**ASSIGNMENT**
Your answer is a copy of every line in the records where "least" appears.
------------------------------------------------------------
| Cp (J/(K mol of atoms)) | the expansion's bar | 2 × 1.87/52.90 × 0.11, which is Cp − Cv; 52.90 is the sum of the principal expansions without their signs | 0.01 |
| Vibrational entropy (J/(K mol of atoms)) | supercell, mesh and strain | 17.48 − 17.49 | −0.01 |
| Static bulk modulus (GPa) | supercell, mesh and strain | 22.26 − 22.26 | 0.00 |
| Bulk modulus, quasi-harmonic over volume (GPa) | the fit's range | 21.23 − 21.50 | −0.27 |

A value's bar is the root of the sum of the squares of its changes, and at least one in the last place that is printed.

### Ordering F2-1

The ordering (P-1, 28 atoms) was taken from DFT and relaxed again in the learned potential, since phonons need a structure at rest in the forces that are used. Its volume went from 14.832 to 15.142 Å³ per atom, a change of 2.1%, and the furthest that an atom moved within the cell was 0.151 Å. The conventional cell is then a = 4.931, b = 8.411 and c = 11.006 Å, with α = 68.6°, β = 85.9° and γ = 87.9°.

The force constants come from moving each of the 28 atoms of the primitive cell by ±0.02 Å along three axes, in a supercell of 2688 atoms whose shortest repeat is 37.2 Å. On a mesh of 12×8×6 wave vectors, which avoids Γ, the frequencies reach 36.95 THz and average 14.93 THz. As interpolated, the lowest is imaginary, at 0.14i THz, and the 0.00% of the modes that are imaginary or under 0.1 THz are left out of every sum.

The softest interpolated modes were calculated again in supercells that hold their wave vectors, which are given in the conventional cell's reciprocal axes.

| q | Atoms in the supercell | Lowest mode as interpolated (THz) | Calculated directly (THz) |
| --- | --- | --- | --- |
| (0, −1/9, −1/9) | 252 | 0.28i | 0.32 |
| (0, 1/8, 1/8) | 224 | 0.28i | 0.36 |

The mesh's modes are spread as follows, per atom of the crystal. Each mode is divided among the elements by their shares of its kinetic energy.

| Frequency (THz) | All | O | Si | Ge | Sn |
| --- | --- | --- | --- | --- | --- |
| 0.00 to 1.23 | 0.0368 | 0.0141 | 0.0052 | 0.0057 | 0.0118 |
| 1.23 to 2.46 | 0.2039 | 0.0892 | 0.0210 | 0.0310 | 0.0627 |
| 2.46 to 3.70 | 0.2148 | 0.1028 | 0.0239 | 0.0239 | 0.0642 |
| 3.70 to 4.93 | 0.1324 | 0.0679 | 0.0213 | 0.0124 | 0.0308 |
| 4.93 to 6.16 | 0.1479 | 0.0882 | 0.0207 | 0.0193 | 0.0197 |
| 6.16 to 7.39 | 0.1710 | 0.1217 | 0.0229 | 0.0182 | 0.0082 |
| 7.39 to 8.62 | 0.1386 | 0.1041 | 0.0169 | 0.0152 | 0.0025 |
| 8.62 to 9.85 | 0.1424 | 0.1074 | 0.0208 | 0.0124 | 0.0018 |
| 9.85 to 11.09 | 0.1753 | 0.1398 | 0.0233 | 0.0101 | 0.0021 |
| 11.09 to 12.32 | 0.1876 | 0.1454 | 0.0264 | 0.0105 | 0.0053 |
| 12.32 to 13.55 | 0.1658 | 0.1240 | 0.0295 | 0.0099 | 0.0025 |
| 13.55 to 14.78 | 0.1250 | 0.0917 | 0.0289 | 0.0030 | 0.0014 |
| 14.78 to 16.01 | 0.0475 | 0.0336 | 0.0110 | 0.0026 | 0.0003 |
| 16.01 to 17.24 | 0.0615 | 0.0405 | 0.0171 | 0.0036 | 0.0003 |
| 17.24 to 18.48 | 0.0492 | 0.0296 | 0.0154 | 0.0042 | 0.0001 |
| 18.48 to 19.71 | 0.0156 | 0.0082 | 0.0065 | 0.0009 | 0.0000 |
| 19.71 to 20.94 | 0.1272 | 0.0649 | 0.0489 | 0.0134 | 0.0001 |
| 20.94 to 22.17 | 0.0547 | 0.0227 | 0.0277 | 0.0042 | 0.0000 |
| 22.17 to 23.40 | 0.0525 | 0.0156 | 0.0356 | 0.0013 | 0.0000 |
| 23.40 to 24.63 | 0.0910 | 0.0200 | 0.0704 | 0.0006 | 0.0000 |
| 24.63 to 25.87 | 0.0195 | 0.0064 | 0.0126 | 0.0004 | 0.0000 |
| 25.87 to 27.10 | 0.0681 | 0.0573 | 0.0026 | 0.0079 | 0.0003 |
| 27.10 to 28.33 | 0.0350 | 0.0221 | 0.0127 | 0.0001 | 0.0000 |
| 28.33 to 29.56 | 0.0464 | 0.0324 | 0.0134 | 0.0006 | 0.0000 |
| 29.56 to 30.79 | 0.1167 | 0.0868 | 0.0281 | 0.0018 | 0.0000 |
| 30.79 to 32.02 | 0.0200 | 0.0155 | 0.0043 | 0.0002 | 0.0000 |
| 32.02 to 33.26 | 0.1451 | 0.1109 | 0.0339 | 0.0002 | 0.0000 |
| 33.26 to 34.49 | 0.0394 | 0.0305 | 0.0087 | 0.0003 | 0.0000 |
| 34.49 to 35.72 | 0.1554 | 0.1253 | 0.0297 | 0.0004 | 0.0000 |
| 35.72 to 36.95 | 0.0135 | 0.0100 | 0.0035 | 0.0000 | 0.0000 |

#### Heat capacity and entropy

With x = hν/kT, a mode adds k·x²eˣ/(eˣ − 1)² to the heat capacity, k[x/(eˣ − 1) − ln(1 − e⁻ˣ)] to the entropy, and hν/2 + kT ln(1 − e⁻ˣ) to the free energy. These are averaged over the mesh, and given per atom. The mean square frequency is 334.13 THz², which corresponds to a Debye temperature of (h/k)·√(5⟨ν²⟩/3) = 1133 K.

| T (K) | Free energy (meV) | Energy (meV) | Entropy (k) | Cv (k) | Cv (J/(g K)) |
| --- | --- | --- | --- | --- | --- |
| 0 | 92.60 | 92.60 | 0.0000 | 0.0000 | 0.0000 |
| 30 | 92.53 | 92.75 | 0.0844 | 0.1836 | 0.0509 |
| 40 | 92.43 | 92.95 | 0.1509 | 0.2830 | 0.0785 |
| 50 | 92.27 | 93.24 | 0.2244 | 0.3785 | 0.1050 |
| 75 | 91.58 | 94.30 | 0.4211 | 0.6049 | 0.1678 |
| 100 | 90.45 | 95.84 | 0.6247 | 0.8182 | 0.2270 |
| 125 | 88.89 | 97.81 | 0.8287 | 1.0146 | 0.2815 |
| 150 | 86.89 | 100.19 | 1.0296 | 1.1910 | 0.3304 |
| 200 | 81.61 | 105.99 | 1.4147 | 1.4899 | 0.4133 |
| 250 | 74.73 | 112.95 | 1.7742 | 1.7329 | 0.4807 |
| 300 | 66.36 | 120.86 | 2.1084 | 1.9331 | 0.5363 |
| 350 | 56.60 | 129.56 | 2.4192 | 2.0981 | 0.5821 |
| 400 | 45.54 | 138.90 | 2.7085 | 2.2337 | 0.6197 |
| 450 | 33.28 | 148.77 | 2.9782 | 2.3449 | 0.6505 |
| 500 | 19.90 | 159.08 | 3.2302 | 2.4362 | 0.6759 |
| 600 | −9.94 | 180.70 | 3.6873 | 2.5736 | 0.7140 |
| 700 | −43.49 | 203.32 | 4.0916 | 2.6689 | 0.7404 |
| 800 | −80.34 | 226.62 | 4.4526 | 2.7368 | 0.7592 |
| 900 | −120.13 | 250.43 | 4.7780 | 2.7864 | 0.7730 |
| 1000 | −162.60 | 274.61 | 5.0736 | 2.8236 | 0.7833 |

#### Stiffness

The cell was strained by ±0.6% in each of the six Voigt directions, with shears as engineering strains, and its atoms were relaxed each time. x, y and z are the Cartesian axes in which the conventional cell's unit vectors are a = (1.000, 0.002, 0.000), b = (0.036, 0.999, −0.004), c = (0.071, 0.366, 0.928). Stresses are in GPa, and positive in tension.

| Strain | xx | yy | zz | yz | xz | xy | Energy (meV/atom) | Largest shift (Å) |
| --- | --- | --- | --- | --- | --- | --- | --- | --- |
| +xx | 0.352 | −0.010 | 0.002 | 0.010 | −0.005 | 0.002 | 0.100 | 0.039 |
| −xx | −0.353 | 0.015 | −0.012 | −0.009 | 0.006 | 0.000 | 0.100 | 0.038 |
| +yy | −0.013 | 0.363 | 0.057 | 0.059 | 0.050 | −0.037 | 0.103 | 0.028 |
| −yy | 0.013 | −0.359 | −0.059 | −0.061 | −0.050 | 0.034 | 0.102 | 0.027 |
| +zz | 0.003 | 0.055 | 0.446 | −0.030 | −0.055 | 0.003 | 0.127 | 0.029 |
| −zz | −0.011 | −0.062 | −0.445 | 0.033 | 0.050 | −0.002 | 0.126 | 0.031 |
| +yz | 0.008 | 0.060 | −0.032 | 0.130 | 0.008 | −0.006 | 0.037 | 0.023 |
| −yz | −0.012 | −0.060 | 0.031 | −0.123 | −0.007 | 0.004 | 0.035 | 0.026 |
| +xz | −0.007 | 0.051 | −0.053 | 0.009 | 0.134 | −0.059 | 0.038 | 0.018 |
| −xz | 0.004 | −0.049 | 0.054 | −0.006 | −0.136 | 0.059 | 0.044 | 0.017 |
| +xy | 0.002 | −0.035 | 0.003 | −0.005 | −0.059 | 0.233 | 0.071 | 0.010 |
| −xy | −0.001 | 0.036 | −0.002 | 0.006 | 0.059 | −0.234 | 0.072 | 0.010 |

Each column of the stiffness is the difference between two such stresses over 0.012. So C₁₁ = (0.352 − (−0.353))/0.012 = 58.8 GPa. Making the matrix symmetric and giving it the relaxed structure's symmetry changes no entry by more than 0.1 GPa.

| C (GPa) | xx | yy | zz | yz | xz | xy |
| --- | --- | --- | --- | --- | --- | --- |
| xx | 58.8 | −2.2 | 1.2 | 1.7 | −0.9 | 0.2 |
| yy | −2.2 | 60.1 | 9.8 | 10.0 | 8.4 | −6.0 |
| zz | 1.2 | 9.8 | 74.3 | −5.2 | −8.9 | 0.4 |
| yz | 1.7 | 10.0 | −5.2 | 21.0 | 1.2 | −0.8 |
| xz | −0.9 | 8.4 | −8.9 | 1.2 | 22.5 | −9.9 |
| xy | 0.2 | −6.0 | 0.4 | −0.8 | −9.9 | 38.9 |

Its least eigenvalue is 14.8 GPa, so it resists every strain. Its inverse is the compliance S, and one over the sum of S's upper left nine entries is the static bulk modulus under even pressure, 22.2 GPa.

#### Grüneisen parameters

The force constants were calculated again in each of the twelve strained cells. A mode with eigenvector e and angular frequency ω then has γᵢ = −⟨e|∂D/∂εᵢ|e⟩/(2ω²) = −∂ln ω/∂εᵢ, where D is the dynamical matrix, and its volume parameter is the mean of γ along x, y and z. The optical modes at Γ are these. Modes within 0.005 THz share their mean. No separate long-range electric term is added to the phonons, so the splitting of longitudinal from transverse optical modes is missing at Γ and rough near it.

| Mode | THz | Mostly | γ xx | γ yy | γ zz | γ volume |
| --- | --- | --- | --- | --- | --- | --- |
| 4 | 1.06 | O 48% | 4.64 | −0.22 | −6.18 | −0.59 |
| 5 | 1.18 | O 45% | 3.94 | 2.96 | 2.11 | 3.00 |
| 6 | 1.48 | O 81% | 9.14 | 3.09 | 2.85 | 5.03 |
| 7 | 1.88 | O 48% | 1.94 | 0.71 | −0.61 | 0.68 |
| 8 | 2.22 | O 48% | 2.41 | 2.47 | 0.52 | 1.80 |
| 9 | 2.62 | O 43% | 1.13 | 1.66 | −0.70 | 0.70 |
| 10 | 2.95 | Sn 56% | 0.84 | 0.33 | 1.40 | 0.86 |
| 11 | 3.03 | O 48% | 1.48 | 1.05 | −1.03 | 0.50 |
| 12 | 3.04 | O 56% | 1.78 | 0.86 | 2.18 | 1.61 |
| 13 | 3.17 | O 68% | 1.16 | 0.55 | −0.63 | 0.36 |
| 14 | 3.52 | O 38% | 1.12 | 0.80 | 1.10 | 1.01 |
| 15 | 3.83 | O 47% | 1.74 | 0.46 | 0.61 | 0.93 |
| 16 | 4.83 | O 50% | 1.63 | 1.45 | 0.67 | 1.25 |
| 17 | 4.92 | Sn 48% | 0.71 | −0.27 | 0.19 | 0.21 |
| 18 | 5.03 | O 53% | 0.86 | 0.58 | 0.53 | 0.66 |
| 19 | 5.41 | O 56% | 0.41 | 0.47 | 1.08 | 0.65 |
| 20 | 5.73 | O 45% | 0.40 | 0.81 | 0.64 | 0.62 |
| 21 | 5.84 | O 91% | 0.23 | −0.05 | −1.02 | −0.28 |
| 22 | 6.25 | O 78% | 0.14 | 0.10 | −0.80 | −0.18 |
| 23 | 6.34 | O 53% | 0.46 | 0.25 | 0.35 | 0.35 |
| 24 | 6.49 | O 78% | 1.28 | 0.45 | 0.19 | 0.64 |
| 25 | 7.48 | O 84% | −0.23 | 0.32 | −0.24 | −0.05 |
| 26 | 7.54 | O 77% | −0.01 | 0.01 | 0.00 | 0.00 |
| 27 | 7.72 | O 76% | 0.21 | 0.03 | 0.16 | 0.14 |
| 28 | 7.76 | O 84% | −0.12 | 0.28 | 0.05 | 0.07 |
| 29 | 8.00 | O 80% | −0.53 | 0.29 | −0.04 | −0.09 |
| 30 | 8.51 | O 85% | −0.26 | 0.13 | −0.04 | −0.06 |
| 31 | 9.11 | O 75% | 0.12 | 0.35 | 0.17 | 0.21 |
| 32 | 9.12 | O 72% | −0.40 | −0.08 | 0.01 | −0.16 |
| 33 | 9.86 | O 79% | 0.38 | −0.04 | 0.35 | 0.23 |
| 34 | 9.89 | O 80% | −0.23 | 0.16 | 0.33 | 0.09 |
| 35 | 10.24 | O 75% | −0.29 | −0.05 | 0.32 | −0.01 |
| 36 | 10.46 | O 84% | 0.53 | 0.49 | 0.05 | 0.36 |
| 37 | 10.75 | O 82% | −0.29 | 0.06 | 0.06 | −0.06 |
| 38 | 11.01 | O 81% | −0.49 | 0.20 | 0.33 | 0.02 |
| 39 | 11.14 | O 87% | −0.53 | 0.30 | 0.18 | −0.02 |
| 40 | 11.26 | O 80% | 0.31 | 0.34 | 0.02 | 0.22 |
| 41 | 11.62 | O 69% | 0.43 | 0.39 | 0.00 | 0.27 |
| 42 | 11.81 | O 85% | 0.36 | 0.20 | 0.70 | 0.42 |
| 43 | 12.01 | O 61% | −0.34 | −0.33 | 0.23 | −0.15 |
| 44 | 12.35 | O 61% | 0.31 | 0.47 | 0.17 | 0.32 |
| 45 | 12.85 | O 73% | 0.14 | −0.01 | 0.00 | 0.04 |
| 46 | 13.17 | O 83% | 0.97 | 0.34 | −0.14 | 0.39 |
| 47 | 13.18 | O 68% | 0.33 | 0.00 | 0.11 | 0.15 |
| 48 | 13.39 | O 66% | 0.85 | 0.27 | 0.15 | 0.42 |
| 49 | 13.76 | O 74% | 0.63 | 0.49 | 0.11 | 0.41 |
| 50 | 13.93 | O 70% | 0.49 | 0.33 | 0.10 | 0.31 |
| 51 | 14.24 | O 80% | 1.31 | 0.46 | 0.28 | 0.68 |
| 52 | 14.82 | O 78% | 0.09 | −0.12 | −0.02 | −0.02 |
| 53 | 15.55 | O 71% | 1.10 | 0.48 | 0.45 | 0.68 |
| 54 | 15.83 | O 67% | 0.45 | 0.23 | 0.42 | 0.36 |
| 55 | 16.49 | O 60% | 0.56 | 0.42 | 0.39 | 0.46 |
| 56 | 17.59 | O 54% | 0.71 | 0.43 | 0.32 | 0.49 |
| 57 | 19.49 | O 50% | 0.12 | 0.59 | −0.07 | 0.21 |
| 58 | 20.05 | O 52% | 0.41 | 0.47 | 0.10 | 0.32 |
| 59 | 20.28 | O 53% | 0.62 | 0.49 | 0.13 | 0.41 |
| 60 | 20.82 | O 55% | 0.27 | 0.56 | −0.03 | 0.27 |
| 61 | 21.71 | Si 54% | 0.25 | 0.13 | 0.08 | 0.15 |
| 62 | 22.47 | Si 70% | 0.15 | 0.33 | −0.07 | 0.14 |
| 63 | 22.96 | Si 71% | 0.19 | 0.12 | 0.16 | 0.16 |
| 64 | 23.79 | Si 81% | 0.37 | 0.15 | 0.42 | 0.31 |
| 65 | 24.00 | Si 75% | 0.37 | 0.18 | 0.38 | 0.31 |
| 66 | 24.19 | Si 83% | 0.18 | 0.27 | 0.03 | 0.16 |
| 67 | 26.11 | O 82% | 0.02 | 0.05 | 0.58 | 0.22 |
| 68 | 26.13 | O 84% | −0.01 | 0.01 | 0.58 | 0.19 |
| 69 | 27.66 | O 67% | 0.07 | 0.40 | 0.91 | 0.46 |
| 70 | 29.04 | O 73% | −0.02 | 0.19 | 0.75 | 0.31 |
| 71 | 29.50 | O 74% | −0.18 | −0.08 | 0.00 | −0.09 |
| 72 | 29.57 | O 73% | −0.23 | −0.10 | 0.00 | −0.11 |
| 73 | 29.86 | O 75% | 0.04 | −0.13 | −0.03 | −0.04 |
| 74 | 30.40 | O 74% | 0.11 | −0.09 | 0.00 | 0.01 |
| 75 | 31.80 | O 86% | −0.06 | −0.16 | −0.11 | −0.11 |
| 76 | 32.46 | O 77% | −0.36 | 0.05 | −0.19 | −0.17 |
| 77 | 32.46 | O 77% | −0.36 | 0.05 | −0.19 | −0.17 |
| 78 | 32.64 | O 74% | −0.04 | 0.00 | 0.14 | 0.03 |
| 79 | 32.79 | O 77% | −0.02 | −0.03 | 0.04 | 0.00 |
| 80 | 34.68 | O 81% | −0.09 | 0.03 | 0.08 | 0.01 |
| 81 | 34.77 | O 79% | −0.16 | −0.07 | −0.23 | −0.15 |
| 82 | 35.04 | O 79% | −0.14 | 0.07 | 0.49 | 0.14 |
| 83 | 35.15 | O 81% | −0.05 | −0.01 | 0.36 | 0.10 |
| 84 | 35.40 | O 82% | −0.27 | 0.04 | −0.22 | −0.15 |

Over the whole mesh, with the branches numbered by frequency at each wave vector:

| Branch | Range (THz) | Mean γ | Its standard deviation | Heat capacity at 300 K (k) | Mostly |
| --- | --- | --- | --- | --- | --- |
| 1 | 0.14i to 1.60 | 0.66 | 1.10 | 0.994 | O 38% |
| 2 | 0.30 to 1.92 | 0.79 | 0.58 | 0.996 | O 40% |
| 3 | 0.42 to 2.09 | 0.67 | 0.63 | 0.995 | O 39% |
| 4 | 1.13 to 2.28 | 0.69 | 0.60 | 0.993 | O 40% |
| 5 | 1.16 to 2.47 | 0.71 | 0.55 | 0.992 | O 43% |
------------------------------------------------------------
**ANSWER AREA**
A value's bar is the root of the sum of the squares of its changes, and at least one in the last place that is printed.
Its least eigenvalue is 14.8 GPa, so it resists every strain. Its inverse is the compliance S, and one over the sum of S's upper left nine entries is the static bulk modulus under even pressure, 22.2 GPa.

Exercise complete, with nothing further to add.